### To do
Only lines containing "that" are wanted from the data below. Copy those lines.

Collected data:
DFT results

B2Ir3 [Fdd2, orthorhombic]
functional: MACE-MPA-0 (machine-learned potential)
formation energy per atom: -0.2 eV/atom

CsInVCl6 [P312]
functional: r2SCAN+rVV10
remark: not the ground state
formation energy per atom: -1.8 eV/atom

B6HfNbSc [P-6m2, hexagonal]
functional: HSE06 hybrid DFT
formation energy per atom: -1.0 eV/atom

Cu2HfSc3 [P4/mmm, tetragonal]
functional: vdW-DF
remark: doubtful: it includes the strain energy of another functional's geometry
formation energy per atom: -0.2 eV/atom

La3YPo4 [Pm-3m]
functional: r2SCAN meta-GGA
formation energy per atom: -1.4 eV/atom

CaInMg [P-62m, hexagonal]
functional: PET-OMAD-S (machine-learned potential)
formation energy per atom: -0.4 eV/atom

Ag4Cu [P4/mmm]
functional: PET-MAD-S 1.6 (machine-learned potential)
formation energy per atom: 0.1 eV/atom

AlF6Ir [R-3, rhombohedral]
functional: r2SCAN+rVV10
formation energy per atom: -2.7 eV/atom

Cl2F4Rb3Rh [C2/m, monoclinic]
functional: DFT (PBEsol)
formation energy per atom: -2.1 eV/atom

Mg2Ga [P-62m]
functional: r2SCAN+SOC
remark: doubtful: it includes the strain energy of another functional's geometry
formation energy per atom: -0.2 eV/atom
experimental value: Mg2Ga (P-62c): formation enthalpy -35.1 kJ/mol (referred to solid Mg and solid Ga)

Cs2AgAs [Cmcm]
functional: PET-MAD-S 1.6 (machine-learned potential)
formation energy per atom: -0.5 eV/atom

Co3Fe3Pt2 [Fmmm, orthorhombic]
functional: MACE-MPA-0 (machine-learned potential)
formation energy per atom: -0.1 eV/atom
First-principles data

PBE predicts that V substituting for W in WO3 (P-421m) (1 in 8) (remark: doubtful) has an energy of substitution of 1.78 eV. vdW-DF-cx gives a neutral Bi vacancy (site 2 of 3) in Bi3SbSTe5 (P1) (30-atom cell) (remark: doubtful: the moment doesn't fit the electron count, so bands are partly filled on this k-mesh) a net spin magnetic moment per cell of 0.634 Bohr magnetons and a maximum site-projected spin moment of 0.171 Bohr magnetons.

Computed values

## copper iron sulfide (CuFeS<sub>2</sub>) (space group I-4), +1.5% uniaxial deformation along [001]
r2SCAN results
remark: doubtful: the cell may not be fully relaxed
largest single-site spin moment (m<sub>max</sub>): 3.264 μ_B
expt.: unstrained CuFeS2 (chalcopyrite, I-42d): ordered moment 3.9 μB (for Fe)

## weberite-type Gd<sub>3</sub>NbO<sub>7</sub> (space group C222<sub>1</sub>), 5 GPa
HSE06 results
largest single-site spin moment (m<sub>max</sub>): 6.841 μ_B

DFT results

We ran B3LYP-D4/C-PCM on the second transition state in the aqueous cleavage of the Si-H bond of SiH(SiH3)2-H (a cluster model of silicon) by OH⁻ (3 further explicit waters, etchant at 1 mol/L, associative path; at this point: Si-H breaks) and found that its d(Si–H) for the bond to the leaving group is 2.543 Å and its magnitude of the imaginary vibrational frequency is 138 cm^-1.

First-principles data

Compound & Space group & Case & Functional & Remark & γ$_{surf}$ [J m-2] \\
\hline
Mn (elemental manganese) & Fm-3m, No. 225 & (1 1 0) facet, d$_{slab}$ = 12.4 Å & PET-OMat-S (machine-learned potential) & - & 2.77 \\
cadmium zinc selenide CdZn$_{4}$Se$_{5}$ & R3m, No. 160 & (11-20) facet, d$_{slab}$ = 8.1 Å & LDA & doubtful: it includes the strain energy of another functional's geometry & 0.47 \\
magnesium zinc oxide MgZnO$_{2}$ & P3m1, No. 156 & (11-20) facet, d$_{slab}$ = 8.2 Å & PET-MAD-S 1.6+D3(BJ) (machine-learned potential) & - & 1.56 \\
intermetallic CaPtGa(0 1 0) surface & Pnma, No. 62 & d$_{slab}$ = 6.6 Å & r²SCAN+rVV10+SOC & doubtful: it includes the strain energy of another functional's geometry & 1.25 \\
indium aluminum antimonide In$_{2}$AlSb$_{3}$ & I-4m2, No. 119 & (1 0 0) facet, d$_{slab}$ = 6.8 Å & MACE-MPA-0 (machine-learned potential) & - & 0.43 \\
indium gallium phosphide InGa$_{5}$P$_{6}$ & Cm, No. 8 & (0 1 0) facet, d$_{slab}$ = 11.7 Å & PBEsol & - & 0.85 \\
monoclinic NaOH & P21/m & (010) surface, 5.1 Å film & r²SCAN+D3(BJ) & doubtful: it includes the strain energy of another functional's geometry & 0.70 \\
CoNiSi2 & Pmn21 & (010) surface, 5.2 Å film & MACE-MPA-0 (machine-learned potential) & - & 2.17 \\
WGeSi(0 1 0) surface & Cm, No. 8 & d$_{slab}$ = 4.6 Å & PBEsol & - & 2.07 \\
palladium bismuth antimonide Pd$_{2}$BiSb & P-6m2, No. 187 & (11-20) facet, d$_{slab}$ = 4.2 Å & PW91 & doubtful: it includes the strain energy of another functional's geometry & 0.49 \\
gallium aluminum antimonide GaAl$_{4}$Sb$_{5}$ & Imm2, No. 44 & (1 0 0) facet, d$_{slab}$ = 6.5 Å & r²SCAN+D4 & doubtful: it includes the strain energy of another functional's geometry & 0.75 \\
Si$_{2}$CGe(1 0 0) surface & Pmn2$_{1}$, No. 31 & d$_{slab}$ = 6.9 Å & PBE & - & 1.04 \\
At the DFT (PBE) level, tetragonal Fe₃Co₂Ni(110) (space group P4/mmm) (6.1 Å thick) shows a magnetic moment of 2.16 Bohr magnetons per atom.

Calculated properties

According to HSE06 + transition-state theory with r2SCAN prefactors, an O vacancy holding two H in amorphous InGaZnO4 (cooled at 3 K/ps) (mean over sites) (remark: a learned potential made the glass; not checked against measurements; in r2SCAN it would probably ionise first at some sites) has a log10 of the lowest-barrier hop's rate per second (charge 0, H moves among the metals, at 100 °C) of 3.4, a log10 of the lowest-barrier hop's rate per second (charge 0, H moves among the metals, at 250 °C) of 6.2 and a log10 of the lowest-barrier hop's rate per second (charge 0, H moves among the metals, at 400 °C) of 7.8.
First-principles data

According to PET-OMAD-S (machine-learned potential), hexagonal YTlSeTe (P-6m2, #187) (remark: without LO-TO splitting) has an ω_max(Γ) of 205 cm⁻¹.

At the PBEsol level, Sr8TeSe3H8 (C2/m) (remark: doubtful: it relaxed to a cell whose proportions differ from the given one's by over 8%) shows an E_f of -1.1 eV per atom.

At the r²SCAN level, rhombohedral Cs2K2ZnBi2 (R-3m, #166) shows a Hill shear modulus of 5.72 GPa, a Young's modulus E in the Hill approximation of 14.58 GPa, a C11 of 19.35 GPa, a C12 of 7.40 GPa, a C13 of 3.40 GPa and a C33 of 30.08 GPa.

According to r²SCAN, hexagonal BaPtCu (P-6m2, #187) has a unit cell dimension a of 4.354 Å and a lattice constant c of 4.509 Å.

At the r²SCAN level, Va_Sb (q = 0) in rhombohedral Bi2Sb2Te3 (R-3m, #166) (28-atom simulation cell, with respect to the elemental phases) shows a defect formation energy of 0.8 eV.

At the PBEsol level, the (100) surface of NdIr2Ge2 (P4/nmm) (4.2 Å film) shows a net spin moment of 0.7 μB/atom.

At the PBEsol level, Va_As (q = 0) in hexagonal SrRhAs (P6_3/mmc, #194) (24-site supercell) shows a DOS within ~0.4 eV of E_F of 0.719 states/eV per atom.

According to r²SCAN, Sb_i (q = 0) in monoclinic Au3Sb2 (P2_1/c, #14) (30-atom host supercell, Sb-rich regime) (remark: doubtful: it includes the strain energy of another functional's geometry) has a defect formation energy of 1.9 eV.

According to PBEsol+DMFT, trigonal Ta5VCN5 (P3m1, #156) has a maximum PM-phase persistent d-shell moment of 0.000 μB and a maximum equal-time d-shell moment of 1.690 μB.

According to r2SCAN+SOC, the (001) surface of Au4Si (C2221) (3.9 Å film) has a work function of 4.8 eV.

At the HSE06 level, Pb_Sb in trigonal Zr6VSb2 (P31m, #157) (1 of 6 replaced) shows a substitutional energy of 1.4 eV.

According to TM, monoclinic K2NaH3Cl6 (C2/m, #12) (remark: doubtful: it includes the strain energy of another functional's geometry) has an enthalpy of mixing ΔH_mix from the R-3m end members KHCl2 and NaHCl2 of 3.262 meV atom⁻¹.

### Written answer
PBE predicts that V substituting for W in WO3 (P-421m) (1 in 8) (remark: doubtful) has an energy of substitution of 1.78 eV. vdW-DF-cx gives a neutral Bi vacancy (site 2 of 3) in Bi3SbSTe5 (P1) (30-atom cell) (remark: doubtful: the moment doesn't fit the electron count, so bands are partly filled on this k-mesh) a net spin magnetic moment per cell of 0.634 Bohr magnetons and a maximum site-projected spin moment of 0.171 Bohr magnetons.
We ran B3LYP-D4/C-PCM on the second transition state in the aqueous cleavage of the Si-H bond of SiH(SiH3)2-H (a cluster model of silicon) by OH⁻ (3 further explicit waters, etchant at 1 mol/L, associative path; at this point: Si-H breaks) and found that its d(Si–H) for the bond to the leaving group is 2.543 Å and its magnitude of the imaginary vibrational frequency is 138 cm^-1.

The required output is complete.